All lines from the one with "cubic CaAl4PdPt in" to the end of the entries below must be written out exactly. Leave out any other line.

-------- Data to use --------

Approximate values from a learned model for real and hypothetical materials (not calculations).

monoclinic Ag2Ga2Se3S in C2, zinc in an interstitial position; an ML model of the study of a defect (r2SCAN, against HSE06's band edges) (remark: further charges may be stable); formation energy of the defect with the Fermi level at mid-gap, under growth conditions that favour it 2.12 eV
cubic CaAl4PdPt in Im-3m; ML-r²SCAN; estimated band gap E_g 0.00 eV
melt-quenched amorphous Ge17Si18Sb31Se34; ML-r2SCAN with HSE06's shift (remark: a learned potential made the glass; this method failed a lab check); estimated Tauc gap 0.68 eV
cubic Ba3CaO4 (110) surface in Pm-3m; an ML model of the study of adsorption in HSE06 (starting from r2SCAN's structures); E_ad of F using HSE06 0.09 eV
monoclinic Cu2MgSiSeS3 in Cm, nitrogen substitutional on selenium; ML-DD-RSH-CAM (remark: further charges may be stable); (0/−1) thermodynamic transition level above the valence band edge 1.33 eV
Tm3TiSb3Pb6O20 in R3; ML-r²SCAN; G 62 GPa
tetragonal Ti2MoTl in P4/mmm; ML-r²SCAN; bulk elastic modulus 136 GPa
melt-quenched amorphous Sn35Ta5S60; ML-r2SCAN+rVV10 (remark: a learned potential made the glass); density 4.39 g/cc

--------

**Result**
cubic CaAl4PdPt in Im-3m; ML-r²SCAN; estimated band gap E_g 0.00 eV
melt-quenched amorphous Ge17Si18Sb31Se34; ML-r2SCAN with HSE06's shift (remark: a learned potential made the glass; this method failed a lab check); estimated Tauc gap 0.68 eV
cubic Ba3CaO4 (110) surface in Pm-3m; an ML model of the study of adsorption in HSE06 (starting from r2SCAN's structures); E_ad of F using HSE06 0.09 eV
monoclinic Cu2MgSiSeS3 in Cm, nitrogen substitutional on selenium; ML-DD-RSH-CAM (remark: further charges may be stable); (0/−1) thermodynamic transition level above the valence band edge 1.33 eV
Tm3TiSb3Pb6O20 in R3; ML-r²SCAN; G 62 GPa
tetragonal Ti2MoTl in P4/mmm; ML-r²SCAN; bulk elastic modulus 136 GPa
melt-quenched amorphous Sn35Ta5S60; ML-r2SCAN+rVV10 (remark: a learned potential made the glass); density 4.39 g/cc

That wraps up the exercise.